What needs to be done:
Starting with the line containing "BiVO4 (bismuth orthovanadate)" and going on through the line containing "Ti2N2O (Cmc21) by", return the lines of the data below exactly, and only those.

Dataset entries:
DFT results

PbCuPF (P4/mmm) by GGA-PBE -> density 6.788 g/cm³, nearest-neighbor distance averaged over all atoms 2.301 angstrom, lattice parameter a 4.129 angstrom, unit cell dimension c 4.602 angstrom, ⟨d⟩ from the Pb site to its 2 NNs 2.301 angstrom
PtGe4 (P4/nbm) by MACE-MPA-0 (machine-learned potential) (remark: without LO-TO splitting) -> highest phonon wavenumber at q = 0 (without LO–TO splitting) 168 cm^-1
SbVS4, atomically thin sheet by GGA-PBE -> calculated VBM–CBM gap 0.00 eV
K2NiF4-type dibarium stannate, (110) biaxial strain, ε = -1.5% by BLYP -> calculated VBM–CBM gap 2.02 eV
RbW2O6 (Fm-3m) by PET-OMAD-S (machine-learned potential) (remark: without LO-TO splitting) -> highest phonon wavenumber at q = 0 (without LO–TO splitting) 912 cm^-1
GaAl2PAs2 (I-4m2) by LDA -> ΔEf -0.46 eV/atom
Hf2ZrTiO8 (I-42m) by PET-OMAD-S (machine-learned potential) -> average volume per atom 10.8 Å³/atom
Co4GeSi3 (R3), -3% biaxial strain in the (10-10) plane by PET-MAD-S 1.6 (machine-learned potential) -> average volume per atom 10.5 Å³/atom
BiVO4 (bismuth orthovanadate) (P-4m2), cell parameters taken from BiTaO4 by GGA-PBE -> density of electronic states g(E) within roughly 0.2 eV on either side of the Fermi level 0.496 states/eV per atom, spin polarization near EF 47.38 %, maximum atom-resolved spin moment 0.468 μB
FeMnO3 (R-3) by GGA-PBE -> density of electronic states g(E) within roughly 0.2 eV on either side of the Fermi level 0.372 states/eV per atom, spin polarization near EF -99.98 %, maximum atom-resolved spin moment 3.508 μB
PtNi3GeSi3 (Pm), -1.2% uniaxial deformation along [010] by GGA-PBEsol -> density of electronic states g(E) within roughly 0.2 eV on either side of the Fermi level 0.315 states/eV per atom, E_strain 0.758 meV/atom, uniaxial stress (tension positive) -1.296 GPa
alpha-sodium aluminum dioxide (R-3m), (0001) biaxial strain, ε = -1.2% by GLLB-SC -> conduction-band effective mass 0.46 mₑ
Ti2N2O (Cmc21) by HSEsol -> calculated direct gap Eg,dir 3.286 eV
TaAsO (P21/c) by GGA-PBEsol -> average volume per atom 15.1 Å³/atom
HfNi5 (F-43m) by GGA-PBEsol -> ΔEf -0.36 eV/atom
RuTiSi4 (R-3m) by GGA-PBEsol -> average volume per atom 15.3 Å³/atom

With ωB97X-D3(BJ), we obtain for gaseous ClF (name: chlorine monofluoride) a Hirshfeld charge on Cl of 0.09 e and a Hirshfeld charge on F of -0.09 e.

Answer box:
BiVO4 (bismuth orthovanadate) (P-4m2), cell parameters taken from BiTaO4 by GGA-PBE -> density of electronic states g(E) within roughly 0.2 eV on either side of the Fermi level 0.496 states/eV per atom, spin polarization near EF 47.38 %, maximum atom-resolved spin moment 0.468 μB
FeMnO3 (R-3) by GGA-PBE -> density of electronic states g(E) within roughly 0.2 eV on either side of the Fermi level 0.372 states/eV per atom, spin polarization near EF -99.98 %, maximum atom-resolved spin moment 3.508 μB
PtNi3GeSi3 (Pm), -1.2% uniaxial deformation along [010] by GGA-PBEsol -> density of electronic states g(E) within roughly 0.2 eV on either side of the Fermi level 0.315 states/eV per atom, E_strain 0.758 meV/atom, uniaxial stress (tension positive) -1.296 GPa
alpha-sodium aluminum dioxide (R-3m), (0001) biaxial strain, ε = -1.2% by GLLB-SC -> conduction-band effective mass 0.46 mₑ
Ti2N2O (Cmc21) by HSEsol -> calculated direct gap Eg,dir 3.286 eV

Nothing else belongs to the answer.